Begin at the line containing "22.0 kJ mol⁻¹ \\" in the data below and go on through the line containing "reactant 1.30 eV \\", repeating each line exactly; include both ends and no other line.

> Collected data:
_ _ _ _ _
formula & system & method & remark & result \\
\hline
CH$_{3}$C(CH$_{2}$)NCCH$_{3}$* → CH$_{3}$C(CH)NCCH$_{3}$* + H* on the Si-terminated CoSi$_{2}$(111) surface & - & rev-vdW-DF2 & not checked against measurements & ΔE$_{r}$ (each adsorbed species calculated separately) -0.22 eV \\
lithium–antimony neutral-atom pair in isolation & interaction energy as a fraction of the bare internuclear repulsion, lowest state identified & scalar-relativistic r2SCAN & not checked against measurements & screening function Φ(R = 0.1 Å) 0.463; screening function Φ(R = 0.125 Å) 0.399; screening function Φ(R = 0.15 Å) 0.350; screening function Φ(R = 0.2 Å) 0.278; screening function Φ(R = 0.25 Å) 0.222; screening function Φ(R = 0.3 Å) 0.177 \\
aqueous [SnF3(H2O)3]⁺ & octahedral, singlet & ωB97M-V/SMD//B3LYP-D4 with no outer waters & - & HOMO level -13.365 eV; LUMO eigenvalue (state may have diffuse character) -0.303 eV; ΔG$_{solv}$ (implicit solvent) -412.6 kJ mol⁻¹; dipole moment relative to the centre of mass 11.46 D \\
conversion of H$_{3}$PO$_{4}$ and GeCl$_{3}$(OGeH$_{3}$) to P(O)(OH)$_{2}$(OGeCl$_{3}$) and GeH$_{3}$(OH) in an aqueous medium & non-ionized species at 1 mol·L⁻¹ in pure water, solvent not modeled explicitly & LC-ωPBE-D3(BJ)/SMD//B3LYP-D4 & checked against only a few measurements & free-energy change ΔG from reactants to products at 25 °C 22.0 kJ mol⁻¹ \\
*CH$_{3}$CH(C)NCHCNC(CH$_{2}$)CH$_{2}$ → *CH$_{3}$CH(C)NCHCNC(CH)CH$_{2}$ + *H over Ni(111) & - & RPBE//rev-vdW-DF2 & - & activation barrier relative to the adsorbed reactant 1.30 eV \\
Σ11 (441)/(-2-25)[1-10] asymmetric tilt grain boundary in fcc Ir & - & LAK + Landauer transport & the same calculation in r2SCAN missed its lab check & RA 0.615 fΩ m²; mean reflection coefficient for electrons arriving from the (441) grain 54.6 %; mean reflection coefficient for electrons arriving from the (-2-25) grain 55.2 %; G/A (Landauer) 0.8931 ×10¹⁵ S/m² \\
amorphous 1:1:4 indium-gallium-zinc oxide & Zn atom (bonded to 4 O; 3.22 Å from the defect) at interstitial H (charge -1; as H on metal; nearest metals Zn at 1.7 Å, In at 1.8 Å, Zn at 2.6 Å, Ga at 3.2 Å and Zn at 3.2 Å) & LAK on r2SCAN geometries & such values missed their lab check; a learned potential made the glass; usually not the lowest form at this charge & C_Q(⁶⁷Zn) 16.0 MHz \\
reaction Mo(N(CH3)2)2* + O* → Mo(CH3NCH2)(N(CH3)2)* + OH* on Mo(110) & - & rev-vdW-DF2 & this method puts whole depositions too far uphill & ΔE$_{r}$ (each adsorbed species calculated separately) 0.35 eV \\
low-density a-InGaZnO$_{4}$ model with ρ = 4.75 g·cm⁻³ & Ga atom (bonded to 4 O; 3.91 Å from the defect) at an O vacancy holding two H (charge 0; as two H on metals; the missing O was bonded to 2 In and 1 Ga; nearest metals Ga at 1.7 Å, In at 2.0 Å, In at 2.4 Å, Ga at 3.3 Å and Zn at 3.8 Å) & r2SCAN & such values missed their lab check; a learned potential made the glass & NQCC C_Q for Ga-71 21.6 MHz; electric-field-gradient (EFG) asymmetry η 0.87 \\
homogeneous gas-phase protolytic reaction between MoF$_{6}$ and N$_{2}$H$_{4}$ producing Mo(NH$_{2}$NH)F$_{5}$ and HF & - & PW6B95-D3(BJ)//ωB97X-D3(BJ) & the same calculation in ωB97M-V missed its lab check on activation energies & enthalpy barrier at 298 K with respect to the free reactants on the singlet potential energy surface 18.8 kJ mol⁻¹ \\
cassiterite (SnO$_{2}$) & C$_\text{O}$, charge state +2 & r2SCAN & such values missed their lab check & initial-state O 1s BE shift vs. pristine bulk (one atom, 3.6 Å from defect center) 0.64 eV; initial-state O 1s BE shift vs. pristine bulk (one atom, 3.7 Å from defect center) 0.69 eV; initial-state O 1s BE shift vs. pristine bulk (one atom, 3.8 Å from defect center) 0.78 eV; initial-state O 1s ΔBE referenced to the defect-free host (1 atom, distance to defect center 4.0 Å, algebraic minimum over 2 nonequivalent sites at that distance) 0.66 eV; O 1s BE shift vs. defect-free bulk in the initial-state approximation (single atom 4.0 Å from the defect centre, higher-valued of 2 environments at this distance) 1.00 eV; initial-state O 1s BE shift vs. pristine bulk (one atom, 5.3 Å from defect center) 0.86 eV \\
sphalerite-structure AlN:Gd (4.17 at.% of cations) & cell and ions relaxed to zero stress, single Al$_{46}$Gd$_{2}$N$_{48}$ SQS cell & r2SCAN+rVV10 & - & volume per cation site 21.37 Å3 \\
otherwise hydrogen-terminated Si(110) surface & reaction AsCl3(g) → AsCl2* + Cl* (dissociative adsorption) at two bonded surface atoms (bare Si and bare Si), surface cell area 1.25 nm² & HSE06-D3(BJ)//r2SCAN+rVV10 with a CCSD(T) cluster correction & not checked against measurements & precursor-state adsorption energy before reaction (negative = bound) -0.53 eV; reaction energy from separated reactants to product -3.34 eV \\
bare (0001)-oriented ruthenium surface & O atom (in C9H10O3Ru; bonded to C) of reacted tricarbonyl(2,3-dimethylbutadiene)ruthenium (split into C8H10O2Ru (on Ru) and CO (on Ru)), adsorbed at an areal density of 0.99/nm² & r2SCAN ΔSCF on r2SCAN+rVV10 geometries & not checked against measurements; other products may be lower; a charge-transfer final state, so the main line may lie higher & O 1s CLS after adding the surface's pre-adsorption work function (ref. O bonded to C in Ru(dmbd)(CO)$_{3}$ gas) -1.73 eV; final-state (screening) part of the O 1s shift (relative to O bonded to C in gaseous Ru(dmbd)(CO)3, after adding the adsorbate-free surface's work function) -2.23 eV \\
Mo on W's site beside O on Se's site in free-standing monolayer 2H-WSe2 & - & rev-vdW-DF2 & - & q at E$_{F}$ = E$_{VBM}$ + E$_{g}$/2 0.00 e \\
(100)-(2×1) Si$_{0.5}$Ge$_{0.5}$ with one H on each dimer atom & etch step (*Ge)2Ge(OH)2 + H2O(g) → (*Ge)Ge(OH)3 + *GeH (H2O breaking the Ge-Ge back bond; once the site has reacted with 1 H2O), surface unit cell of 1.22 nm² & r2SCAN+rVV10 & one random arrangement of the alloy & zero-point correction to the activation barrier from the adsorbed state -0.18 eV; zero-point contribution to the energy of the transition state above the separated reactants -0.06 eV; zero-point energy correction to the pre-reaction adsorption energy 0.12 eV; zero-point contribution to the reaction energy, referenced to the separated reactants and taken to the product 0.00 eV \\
_ _ _ _ _
> FINAL ANSWER:
conversion of H$_{3}$PO$_{4}$ and GeCl$_{3}$(OGeH$_{3}$) to P(O)(OH)$_{2}$(OGeCl$_{3}$) and GeH$_{3}$(OH) in an aqueous medium & non-ionized species at 1 mol·L⁻¹ in pure water, solvent not modeled explicitly & LC-ωPBE-D3(BJ)/SMD//B3LYP-D4 & checked against only a few measurements & free-energy change ΔG from reactants to products at 25 °C 22.0 kJ mol⁻¹ \\
*CH$_{3}$CH(C)NCHCNC(CH$_{2}$)CH$_{2}$ → *CH$_{3}$CH(C)NCHCNC(CH)CH$_{2}$ + *H over Ni(111) & - & RPBE//rev-vdW-DF2 & - & activation barrier relative to the adsorbed reactant 1.30 eV \\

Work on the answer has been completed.